--- Action item ---
Beginning with the first line, please repeat the entries exactly and end on the line that contains "Al₃In(1 0 0)".

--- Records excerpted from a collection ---
| crystal | space group | functional | magnetization M [μB per atom] |
|---|---|---|---|
| B$_{2}$Ga$_{5}$InO$_{12}$ | P2$_{1}$/m | DFT-r2SCAN | 0.00 |
| PbIBr | P21/m | rev-vdW-DF2 | 0.00 |
| H$_{2}$Pd$_{2}$RhSc | I-4m2 | DFT-r2SCAN | 0.00 |
| LiPt$_{2}$Zn | R3m | DFT-r2SCAN | 0.00 |
| dolomite-type B$_{2}$O$_{6}$SnSr | - | DFT-r2SCAN | 0.00 |
| lithium magnesium orthosilicate | I-4 | DFT-HSE06 | 0.00 |
| Ba2CaH2Te2 | I4/mmm | DFT-r2SCAN | 0.00 |
| Be$_{2}$Si$_{2}$Yb | C2/m | DFT-r2SCAN | 0.00 |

Calculated properties

crystal, space group, case, method, remark, result, measured
Sb₂SeTe₂, R3m, "ultrathin sheet, 1L", PBE+D3(BJ), doubtful, ionization energy 5.40 eV, -
Au₂CuMn₃Sn₂, Amm2, -, GGA-PBE, -, net moment 1.24 μB/atom, -
rhombohedral Br₃CsGe(112̄0) slab, R3m, 8.0 Å thick film, PBE0@PBE, -, calculated smallest direct gap 4.121 eV, -
Al₃In(1 0 0) slab, I4/mmm, 4.2 Å thick film, DFT-LDA, doubtful: it includes the strain energy of another functional's geometry, surface energy 0.91 J/m2, -
ilmenite-type MgO₃Ti(0001) slab, -, 4.6 Å thick film, BLYP, doubtful: it includes the strain energy of another functional's geometry, surface energy 1.01 J/m2, -
CsCaH3, R-3m, "neutral O interstitial, under -1% of biaxial strain in the (111) plane (on the ordered crystal's own axes), 45-atom cell, from the pure elements", r2SCAN meta-GGA, -, defect formation energy -3.82 eV, -
CdCl₂, R3̄m, "ultrathin sheet, 3 layers thick", PBE+D3(BJ), -, cleavage energy 0.20 J/m2, -
CdZnO2, P3m1, "(11-20) surface, 5.2 Å film", HSE06@PBE, -, ionization energy 7.10 eV, -
4H-S₂Sn, -, "ultrathin sheet, 3 layers thick", HSE06 hybrid DFT, -, calculated smallest direct gap 2.521 eV, "bulk S2Sn (CdI2 type (C6), P-3m1): smallest direct gap 2.88 eV (direct transition, optical absorption)"
Hf₂SeTe₃, P3m1, "substitutional chlorine on the selenium site (Cl_{Se}), site fraction 1/4", optB88-vdW, -, density of states within about 0.4 eV of the Fermi level 0.424 states/eV per atom, -
AsNbPTa(0 1 0) slab, Pc, 9.6 Å thick film, GGA-PBEsol, -, calculated band gap 0.00 eV, -
Al₃IrRh₂, Cmmm, "neutral aluminum-on-iridium antisite (Al_{Ir}), 24-atom simulation cell", DFT-LDA, -, density of states within about 0.4 eV of the Fermi level 0.329 states/eV per atom, -
O₂V(B), -, "(0 0 1)-oriented surface, 18.5 Å thick film", r2SCAN meta-GGA, doubtful: it includes the strain energy of another functional's geometry, surface energy 0.61 J/m2, -
HfS₃SeSn, P3m1, "neutral tin self-interstitial (Snᵢ), 24-atom simulation cell", DFT-LDA, -, calculated gap between filled and empty levels 0.000 eV, -
FeSe, P4/nmm, -, rev-vdW-DF2, doubtful, density of states within about 0.2 eV of the Fermi level 0.749 states/eV per atom; mean Fermi velocity 2.466 10⁵ m/s, -
As₂BeGe, R3m, -, GGA-PBEsol, -, density of states within about 0.2 eV of the Fermi level 0.060 states/eV per atom, -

--- Completed task ---
| crystal | space group | functional | magnetization M [μB per atom] |
|---|---|---|---|
| B$_{2}$Ga$_{5}$InO$_{12}$ | P2$_{1}$/m | DFT-r2SCAN | 0.00 |
| PbIBr | P21/m | rev-vdW-DF2 | 0.00 |
| H$_{2}$Pd$_{2}$RhSc | I-4m2 | DFT-r2SCAN | 0.00 |
| LiPt$_{2}$Zn | R3m | DFT-r2SCAN | 0.00 |
| dolomite-type B$_{2}$O$_{6}$SnSr | - | DFT-r2SCAN | 0.00 |
| lithium magnesium orthosilicate | I-4 | DFT-HSE06 | 0.00 |
| Ba2CaH2Te2 | I4/mmm | DFT-r2SCAN | 0.00 |
| Be$_{2}$Si$_{2}$Yb | C2/m | DFT-r2SCAN | 0.00 |

Calculated properties

crystal, space group, case, method, remark, result, measured
Sb₂SeTe₂, R3m, "ultrathin sheet, 1L", PBE+D3(BJ), doubtful, ionization energy 5.40 eV, -
Au₂CuMn₃Sn₂, Amm2, -, GGA-PBE, -, net moment 1.24 μB/atom, -
rhombohedral Br₃CsGe(112̄0) slab, R3m, 8.0 Å thick film, PBE0@PBE, -, calculated smallest direct gap 4.121 eV, -
Al₃In(1 0 0) slab, I4/mmm, 4.2 Å thick film, DFT-LDA, doubtful: it includes the strain energy of another functional's geometry, surface energy 0.91 J/m2, -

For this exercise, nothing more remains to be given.